■ Work item ■
Lines below that hold the word "with" must be copied in full.

START Records to use

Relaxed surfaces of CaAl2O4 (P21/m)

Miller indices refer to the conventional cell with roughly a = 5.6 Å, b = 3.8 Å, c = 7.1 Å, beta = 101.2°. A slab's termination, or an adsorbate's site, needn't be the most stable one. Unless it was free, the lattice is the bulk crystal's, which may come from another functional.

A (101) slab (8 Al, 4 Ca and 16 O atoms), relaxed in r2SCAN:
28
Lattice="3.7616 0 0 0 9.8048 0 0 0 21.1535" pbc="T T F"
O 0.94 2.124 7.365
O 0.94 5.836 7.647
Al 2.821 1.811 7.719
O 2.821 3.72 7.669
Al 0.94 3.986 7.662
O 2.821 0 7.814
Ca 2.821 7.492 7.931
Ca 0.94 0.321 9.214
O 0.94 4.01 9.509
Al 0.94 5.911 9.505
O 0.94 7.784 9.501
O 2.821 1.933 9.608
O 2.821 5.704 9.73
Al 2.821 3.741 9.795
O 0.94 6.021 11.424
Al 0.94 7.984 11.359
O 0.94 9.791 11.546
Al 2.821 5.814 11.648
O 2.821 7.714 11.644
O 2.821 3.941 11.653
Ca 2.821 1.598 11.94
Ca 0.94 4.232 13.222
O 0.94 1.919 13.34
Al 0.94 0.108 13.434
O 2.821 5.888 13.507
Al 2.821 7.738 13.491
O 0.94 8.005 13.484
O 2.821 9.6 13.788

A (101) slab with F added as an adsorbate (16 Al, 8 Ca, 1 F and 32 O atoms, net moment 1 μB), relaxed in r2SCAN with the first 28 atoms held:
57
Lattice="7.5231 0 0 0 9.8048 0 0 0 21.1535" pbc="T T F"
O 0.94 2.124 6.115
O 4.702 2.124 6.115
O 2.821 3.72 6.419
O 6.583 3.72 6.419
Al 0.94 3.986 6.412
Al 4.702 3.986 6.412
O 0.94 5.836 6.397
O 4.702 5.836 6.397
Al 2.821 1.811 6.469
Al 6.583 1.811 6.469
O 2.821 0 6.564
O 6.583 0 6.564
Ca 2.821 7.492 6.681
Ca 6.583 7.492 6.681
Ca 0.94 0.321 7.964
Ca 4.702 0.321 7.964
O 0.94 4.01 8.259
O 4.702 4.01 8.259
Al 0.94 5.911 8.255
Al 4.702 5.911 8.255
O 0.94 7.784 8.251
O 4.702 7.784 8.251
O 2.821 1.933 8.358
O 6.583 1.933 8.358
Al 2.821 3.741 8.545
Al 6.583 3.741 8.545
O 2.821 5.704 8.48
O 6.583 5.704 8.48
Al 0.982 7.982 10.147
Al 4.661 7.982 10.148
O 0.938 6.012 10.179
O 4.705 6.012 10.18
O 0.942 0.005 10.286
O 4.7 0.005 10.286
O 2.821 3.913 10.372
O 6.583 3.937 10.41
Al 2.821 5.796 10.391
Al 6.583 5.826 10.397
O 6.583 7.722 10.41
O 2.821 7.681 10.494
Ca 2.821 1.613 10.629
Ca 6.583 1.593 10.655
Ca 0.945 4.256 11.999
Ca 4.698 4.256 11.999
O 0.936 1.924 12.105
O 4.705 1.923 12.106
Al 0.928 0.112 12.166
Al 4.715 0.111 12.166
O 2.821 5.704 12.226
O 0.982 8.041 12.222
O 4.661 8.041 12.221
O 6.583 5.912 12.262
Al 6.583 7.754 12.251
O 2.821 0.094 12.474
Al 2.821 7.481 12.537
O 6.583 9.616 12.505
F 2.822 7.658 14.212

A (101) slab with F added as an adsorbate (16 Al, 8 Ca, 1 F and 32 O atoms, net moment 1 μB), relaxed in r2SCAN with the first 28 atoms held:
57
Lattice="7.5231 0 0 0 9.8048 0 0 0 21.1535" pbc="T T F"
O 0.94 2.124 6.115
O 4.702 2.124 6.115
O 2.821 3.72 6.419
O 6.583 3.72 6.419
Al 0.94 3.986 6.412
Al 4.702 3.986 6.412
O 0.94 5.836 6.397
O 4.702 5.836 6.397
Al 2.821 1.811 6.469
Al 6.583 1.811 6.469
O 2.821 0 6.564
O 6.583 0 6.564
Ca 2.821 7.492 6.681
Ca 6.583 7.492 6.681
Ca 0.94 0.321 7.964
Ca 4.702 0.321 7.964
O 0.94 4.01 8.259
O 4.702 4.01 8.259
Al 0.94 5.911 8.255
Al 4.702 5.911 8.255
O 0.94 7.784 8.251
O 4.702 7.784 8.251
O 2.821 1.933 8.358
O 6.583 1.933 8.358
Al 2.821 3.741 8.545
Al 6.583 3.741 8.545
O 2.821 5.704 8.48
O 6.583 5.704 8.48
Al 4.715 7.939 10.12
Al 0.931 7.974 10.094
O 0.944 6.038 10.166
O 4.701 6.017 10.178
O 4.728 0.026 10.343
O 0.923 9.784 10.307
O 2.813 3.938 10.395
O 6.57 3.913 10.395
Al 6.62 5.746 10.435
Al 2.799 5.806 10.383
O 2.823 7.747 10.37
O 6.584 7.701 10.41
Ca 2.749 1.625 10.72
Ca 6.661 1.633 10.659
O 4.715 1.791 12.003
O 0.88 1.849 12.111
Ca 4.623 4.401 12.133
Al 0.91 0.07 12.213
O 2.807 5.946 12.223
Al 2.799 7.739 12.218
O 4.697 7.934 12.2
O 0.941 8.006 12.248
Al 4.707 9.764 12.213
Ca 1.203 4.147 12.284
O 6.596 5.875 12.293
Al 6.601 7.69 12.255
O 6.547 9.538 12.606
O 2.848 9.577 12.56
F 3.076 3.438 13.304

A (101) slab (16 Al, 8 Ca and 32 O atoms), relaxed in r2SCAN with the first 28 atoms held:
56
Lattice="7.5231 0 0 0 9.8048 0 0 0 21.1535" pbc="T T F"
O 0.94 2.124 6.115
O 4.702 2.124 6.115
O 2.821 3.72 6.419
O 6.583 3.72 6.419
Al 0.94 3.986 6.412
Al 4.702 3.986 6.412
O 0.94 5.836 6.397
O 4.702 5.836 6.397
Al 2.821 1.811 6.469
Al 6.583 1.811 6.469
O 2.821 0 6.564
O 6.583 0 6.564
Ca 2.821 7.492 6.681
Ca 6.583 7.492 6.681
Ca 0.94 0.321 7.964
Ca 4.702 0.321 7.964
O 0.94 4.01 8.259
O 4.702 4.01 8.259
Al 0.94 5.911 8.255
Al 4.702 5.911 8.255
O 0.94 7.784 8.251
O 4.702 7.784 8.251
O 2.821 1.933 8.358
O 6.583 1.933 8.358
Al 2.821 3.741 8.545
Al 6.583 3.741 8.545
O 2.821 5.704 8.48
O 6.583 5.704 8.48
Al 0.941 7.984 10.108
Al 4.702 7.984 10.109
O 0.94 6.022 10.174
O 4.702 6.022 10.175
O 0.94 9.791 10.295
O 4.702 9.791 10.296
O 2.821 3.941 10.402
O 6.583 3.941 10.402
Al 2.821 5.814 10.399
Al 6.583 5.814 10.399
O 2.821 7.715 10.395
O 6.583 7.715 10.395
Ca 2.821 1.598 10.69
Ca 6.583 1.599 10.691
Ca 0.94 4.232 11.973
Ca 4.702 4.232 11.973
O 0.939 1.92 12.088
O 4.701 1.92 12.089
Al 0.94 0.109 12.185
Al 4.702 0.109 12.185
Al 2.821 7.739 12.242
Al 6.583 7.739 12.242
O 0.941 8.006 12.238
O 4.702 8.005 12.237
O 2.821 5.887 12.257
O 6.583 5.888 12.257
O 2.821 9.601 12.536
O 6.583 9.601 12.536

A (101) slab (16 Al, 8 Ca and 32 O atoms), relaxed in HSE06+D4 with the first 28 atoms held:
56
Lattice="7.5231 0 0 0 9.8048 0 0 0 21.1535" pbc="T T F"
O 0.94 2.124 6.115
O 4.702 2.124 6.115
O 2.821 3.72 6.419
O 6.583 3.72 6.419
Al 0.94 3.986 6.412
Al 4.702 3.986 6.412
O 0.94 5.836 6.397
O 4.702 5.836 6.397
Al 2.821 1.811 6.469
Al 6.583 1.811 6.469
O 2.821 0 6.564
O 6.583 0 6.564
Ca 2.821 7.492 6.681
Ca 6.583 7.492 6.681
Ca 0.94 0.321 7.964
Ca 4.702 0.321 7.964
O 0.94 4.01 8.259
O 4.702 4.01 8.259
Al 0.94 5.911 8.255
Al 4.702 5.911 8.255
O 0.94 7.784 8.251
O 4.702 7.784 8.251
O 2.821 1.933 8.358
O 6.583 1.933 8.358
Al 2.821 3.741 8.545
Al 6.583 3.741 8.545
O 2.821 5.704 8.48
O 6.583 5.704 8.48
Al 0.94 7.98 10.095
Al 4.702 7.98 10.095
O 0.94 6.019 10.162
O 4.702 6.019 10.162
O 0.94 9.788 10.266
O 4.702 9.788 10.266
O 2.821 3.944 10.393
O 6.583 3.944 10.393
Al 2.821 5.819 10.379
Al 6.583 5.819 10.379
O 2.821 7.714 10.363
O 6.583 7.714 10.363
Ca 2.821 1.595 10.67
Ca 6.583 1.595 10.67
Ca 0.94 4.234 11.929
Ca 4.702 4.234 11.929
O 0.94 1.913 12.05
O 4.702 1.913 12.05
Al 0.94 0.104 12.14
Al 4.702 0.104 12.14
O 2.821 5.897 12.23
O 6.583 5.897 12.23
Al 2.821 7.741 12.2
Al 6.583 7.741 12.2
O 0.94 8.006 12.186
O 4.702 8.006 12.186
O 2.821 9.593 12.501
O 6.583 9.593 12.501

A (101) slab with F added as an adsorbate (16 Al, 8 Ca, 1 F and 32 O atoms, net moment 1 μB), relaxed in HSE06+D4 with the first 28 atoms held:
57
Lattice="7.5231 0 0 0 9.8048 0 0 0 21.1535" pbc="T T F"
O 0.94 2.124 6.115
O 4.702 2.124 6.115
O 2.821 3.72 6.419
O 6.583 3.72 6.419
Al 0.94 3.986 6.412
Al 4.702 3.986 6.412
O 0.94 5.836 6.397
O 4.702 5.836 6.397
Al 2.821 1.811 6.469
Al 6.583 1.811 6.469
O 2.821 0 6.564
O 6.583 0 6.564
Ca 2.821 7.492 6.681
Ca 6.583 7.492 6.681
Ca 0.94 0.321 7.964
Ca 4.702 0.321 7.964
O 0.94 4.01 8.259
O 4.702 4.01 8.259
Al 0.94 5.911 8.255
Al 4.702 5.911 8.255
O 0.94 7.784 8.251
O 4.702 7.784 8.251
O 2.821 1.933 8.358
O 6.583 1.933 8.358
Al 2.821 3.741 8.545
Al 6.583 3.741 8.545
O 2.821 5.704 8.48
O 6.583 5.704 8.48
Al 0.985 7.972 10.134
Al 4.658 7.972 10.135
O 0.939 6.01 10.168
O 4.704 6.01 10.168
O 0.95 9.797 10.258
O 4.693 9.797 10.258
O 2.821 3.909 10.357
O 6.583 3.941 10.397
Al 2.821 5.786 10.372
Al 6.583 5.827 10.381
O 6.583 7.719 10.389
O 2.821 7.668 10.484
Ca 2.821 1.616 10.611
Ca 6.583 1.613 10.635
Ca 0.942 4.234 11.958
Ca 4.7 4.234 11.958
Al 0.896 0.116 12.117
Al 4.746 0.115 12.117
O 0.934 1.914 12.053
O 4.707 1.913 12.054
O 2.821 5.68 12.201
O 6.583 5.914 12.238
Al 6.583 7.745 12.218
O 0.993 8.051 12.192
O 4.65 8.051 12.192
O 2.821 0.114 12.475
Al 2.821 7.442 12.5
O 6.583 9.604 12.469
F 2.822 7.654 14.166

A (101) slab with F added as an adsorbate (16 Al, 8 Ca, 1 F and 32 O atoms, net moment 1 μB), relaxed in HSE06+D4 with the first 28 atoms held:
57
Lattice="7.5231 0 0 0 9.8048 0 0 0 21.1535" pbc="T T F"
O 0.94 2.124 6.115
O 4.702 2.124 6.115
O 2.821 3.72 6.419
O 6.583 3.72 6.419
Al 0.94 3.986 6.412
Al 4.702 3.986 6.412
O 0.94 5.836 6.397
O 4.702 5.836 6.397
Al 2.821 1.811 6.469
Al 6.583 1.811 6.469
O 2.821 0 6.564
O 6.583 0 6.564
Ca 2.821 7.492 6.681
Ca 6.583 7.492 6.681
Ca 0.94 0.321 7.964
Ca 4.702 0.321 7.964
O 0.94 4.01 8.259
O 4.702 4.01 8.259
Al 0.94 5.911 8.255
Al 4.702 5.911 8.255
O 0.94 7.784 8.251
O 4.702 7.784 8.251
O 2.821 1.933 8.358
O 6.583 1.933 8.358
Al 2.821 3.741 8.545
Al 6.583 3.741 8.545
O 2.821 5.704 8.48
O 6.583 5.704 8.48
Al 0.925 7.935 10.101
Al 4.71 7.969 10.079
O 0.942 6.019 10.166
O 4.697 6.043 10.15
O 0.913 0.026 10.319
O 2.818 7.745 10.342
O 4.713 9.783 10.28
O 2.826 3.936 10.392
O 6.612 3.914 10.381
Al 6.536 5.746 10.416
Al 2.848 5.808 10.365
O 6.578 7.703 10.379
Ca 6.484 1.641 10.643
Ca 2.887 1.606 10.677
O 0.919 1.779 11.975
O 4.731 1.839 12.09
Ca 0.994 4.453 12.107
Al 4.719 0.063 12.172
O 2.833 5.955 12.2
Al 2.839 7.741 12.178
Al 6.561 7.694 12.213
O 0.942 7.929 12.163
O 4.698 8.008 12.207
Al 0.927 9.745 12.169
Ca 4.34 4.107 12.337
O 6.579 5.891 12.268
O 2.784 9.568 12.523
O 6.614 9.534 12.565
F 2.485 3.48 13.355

END Records to use

■ Exercise output ■
Miller indices refer to the conventional cell with roughly a = 5.6 Å, b = 3.8 Å, c = 7.1 Å, beta = 101.2°. A slab's termination, or an adsorbate's site, needn't be the most stable one. Unless it was free, the lattice is the bulk crystal's, which may come from another functional.
A (101) slab with F added as an adsorbate (16 Al, 8 Ca, 1 F and 32 O atoms, net moment 1 μB), relaxed in r2SCAN with the first 28 atoms held:
A (101) slab with F added as an adsorbate (16 Al, 8 Ca, 1 F and 32 O atoms, net moment 1 μB), relaxed in r2SCAN with the first 28 atoms held:
A (101) slab (16 Al, 8 Ca and 32 O atoms), relaxed in r2SCAN with the first 28 atoms held:
A (101) slab (16 Al, 8 Ca and 32 O atoms), relaxed in HSE06+D4 with the first 28 atoms held:
A (101) slab with F added as an adsorbate (16 Al, 8 Ca, 1 F and 32 O atoms, net moment 1 μB), relaxed in HSE06+D4 with the first 28 atoms held:
A (101) slab with F added as an adsorbate (16 Al, 8 Ca, 1 F and 32 O atoms, net moment 1 μB), relaxed in HSE06+D4 with the first 28 atoms held:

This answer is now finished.